Description of the task: Collect the lines of the entries where "reaction" shows up.

Collected data entries
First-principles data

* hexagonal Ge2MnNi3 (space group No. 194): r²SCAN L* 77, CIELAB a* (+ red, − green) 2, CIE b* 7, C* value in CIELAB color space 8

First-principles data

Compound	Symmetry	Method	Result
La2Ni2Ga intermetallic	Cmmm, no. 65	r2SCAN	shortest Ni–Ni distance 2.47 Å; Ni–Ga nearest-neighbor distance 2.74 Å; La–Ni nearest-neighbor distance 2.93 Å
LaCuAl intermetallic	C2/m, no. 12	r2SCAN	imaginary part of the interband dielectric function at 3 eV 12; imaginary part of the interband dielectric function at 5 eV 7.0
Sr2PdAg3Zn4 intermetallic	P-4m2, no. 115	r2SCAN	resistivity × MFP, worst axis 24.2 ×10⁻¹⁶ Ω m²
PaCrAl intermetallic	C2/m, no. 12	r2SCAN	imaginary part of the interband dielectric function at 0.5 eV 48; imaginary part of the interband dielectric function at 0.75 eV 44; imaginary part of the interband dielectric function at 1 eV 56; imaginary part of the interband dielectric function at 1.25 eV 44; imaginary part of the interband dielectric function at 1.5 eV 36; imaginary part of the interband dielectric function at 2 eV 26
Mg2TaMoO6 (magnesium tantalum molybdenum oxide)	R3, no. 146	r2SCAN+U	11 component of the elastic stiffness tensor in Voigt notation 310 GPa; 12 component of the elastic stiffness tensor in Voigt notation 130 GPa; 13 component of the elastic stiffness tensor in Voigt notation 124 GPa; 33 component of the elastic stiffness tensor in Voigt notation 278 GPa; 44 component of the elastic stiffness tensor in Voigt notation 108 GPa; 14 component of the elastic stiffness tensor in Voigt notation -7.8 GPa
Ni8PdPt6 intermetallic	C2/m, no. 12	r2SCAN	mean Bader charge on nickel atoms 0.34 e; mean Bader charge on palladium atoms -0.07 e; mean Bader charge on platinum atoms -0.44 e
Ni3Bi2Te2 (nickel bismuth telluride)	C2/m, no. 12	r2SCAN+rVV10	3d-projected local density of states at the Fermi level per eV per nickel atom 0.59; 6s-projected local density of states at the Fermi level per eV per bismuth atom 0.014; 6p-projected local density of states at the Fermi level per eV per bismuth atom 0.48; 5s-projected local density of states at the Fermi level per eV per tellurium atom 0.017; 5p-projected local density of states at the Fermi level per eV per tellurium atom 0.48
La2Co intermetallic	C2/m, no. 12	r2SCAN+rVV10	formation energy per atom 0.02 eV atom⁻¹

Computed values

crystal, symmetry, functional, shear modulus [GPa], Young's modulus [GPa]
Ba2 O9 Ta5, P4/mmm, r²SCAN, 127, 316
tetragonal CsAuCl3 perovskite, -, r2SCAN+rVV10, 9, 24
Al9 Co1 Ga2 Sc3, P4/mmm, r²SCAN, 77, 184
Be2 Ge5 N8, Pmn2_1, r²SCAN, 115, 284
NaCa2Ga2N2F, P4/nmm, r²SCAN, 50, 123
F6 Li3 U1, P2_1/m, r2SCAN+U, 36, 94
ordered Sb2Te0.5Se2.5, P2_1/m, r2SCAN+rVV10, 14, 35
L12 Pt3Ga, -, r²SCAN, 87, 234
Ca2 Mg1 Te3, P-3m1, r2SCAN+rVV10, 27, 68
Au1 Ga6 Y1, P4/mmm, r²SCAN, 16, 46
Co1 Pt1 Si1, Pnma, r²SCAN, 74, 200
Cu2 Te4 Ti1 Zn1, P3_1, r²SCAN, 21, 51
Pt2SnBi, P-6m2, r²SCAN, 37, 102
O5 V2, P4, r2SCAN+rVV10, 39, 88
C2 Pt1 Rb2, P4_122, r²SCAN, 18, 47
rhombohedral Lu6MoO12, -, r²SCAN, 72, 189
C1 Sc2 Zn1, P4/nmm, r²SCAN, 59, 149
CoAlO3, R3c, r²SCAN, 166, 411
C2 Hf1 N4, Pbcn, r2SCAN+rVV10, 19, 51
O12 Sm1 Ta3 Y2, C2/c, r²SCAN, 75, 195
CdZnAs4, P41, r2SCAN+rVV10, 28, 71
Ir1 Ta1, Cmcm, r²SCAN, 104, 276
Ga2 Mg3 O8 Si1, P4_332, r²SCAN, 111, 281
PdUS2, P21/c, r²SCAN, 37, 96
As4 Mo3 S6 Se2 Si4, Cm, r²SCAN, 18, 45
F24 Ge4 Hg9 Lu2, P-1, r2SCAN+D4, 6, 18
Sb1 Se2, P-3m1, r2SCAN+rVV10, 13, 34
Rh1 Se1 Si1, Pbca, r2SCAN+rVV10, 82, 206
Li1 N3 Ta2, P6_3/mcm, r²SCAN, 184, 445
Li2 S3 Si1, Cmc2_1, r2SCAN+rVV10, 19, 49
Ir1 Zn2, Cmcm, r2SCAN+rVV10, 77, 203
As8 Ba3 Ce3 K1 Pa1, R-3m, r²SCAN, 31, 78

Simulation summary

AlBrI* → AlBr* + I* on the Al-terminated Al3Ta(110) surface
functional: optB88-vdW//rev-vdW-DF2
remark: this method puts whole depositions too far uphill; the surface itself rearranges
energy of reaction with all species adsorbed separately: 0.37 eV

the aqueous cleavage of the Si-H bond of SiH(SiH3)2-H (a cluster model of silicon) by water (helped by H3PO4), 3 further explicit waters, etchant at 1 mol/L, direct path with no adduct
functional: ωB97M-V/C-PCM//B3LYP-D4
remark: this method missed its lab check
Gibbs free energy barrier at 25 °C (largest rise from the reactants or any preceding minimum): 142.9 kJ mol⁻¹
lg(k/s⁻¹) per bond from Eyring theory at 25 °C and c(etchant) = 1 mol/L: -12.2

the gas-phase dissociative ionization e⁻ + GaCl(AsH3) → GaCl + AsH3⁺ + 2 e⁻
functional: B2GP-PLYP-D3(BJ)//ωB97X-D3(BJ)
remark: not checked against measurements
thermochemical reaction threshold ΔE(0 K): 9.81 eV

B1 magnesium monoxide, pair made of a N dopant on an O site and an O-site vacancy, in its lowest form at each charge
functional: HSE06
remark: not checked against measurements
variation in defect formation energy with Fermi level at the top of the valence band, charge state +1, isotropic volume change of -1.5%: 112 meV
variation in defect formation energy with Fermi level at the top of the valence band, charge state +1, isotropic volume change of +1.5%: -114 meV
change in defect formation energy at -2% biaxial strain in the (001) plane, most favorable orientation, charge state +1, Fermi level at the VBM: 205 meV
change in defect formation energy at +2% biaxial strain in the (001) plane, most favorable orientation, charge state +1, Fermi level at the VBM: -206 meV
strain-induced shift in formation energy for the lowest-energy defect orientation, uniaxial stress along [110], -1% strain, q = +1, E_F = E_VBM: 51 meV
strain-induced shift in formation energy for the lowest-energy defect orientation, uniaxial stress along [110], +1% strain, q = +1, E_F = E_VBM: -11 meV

Expected answer:
energy of reaction with all species adsorbed separately: 0.37 eV
thermochemical reaction threshold ΔE(0 K): 9.81 eV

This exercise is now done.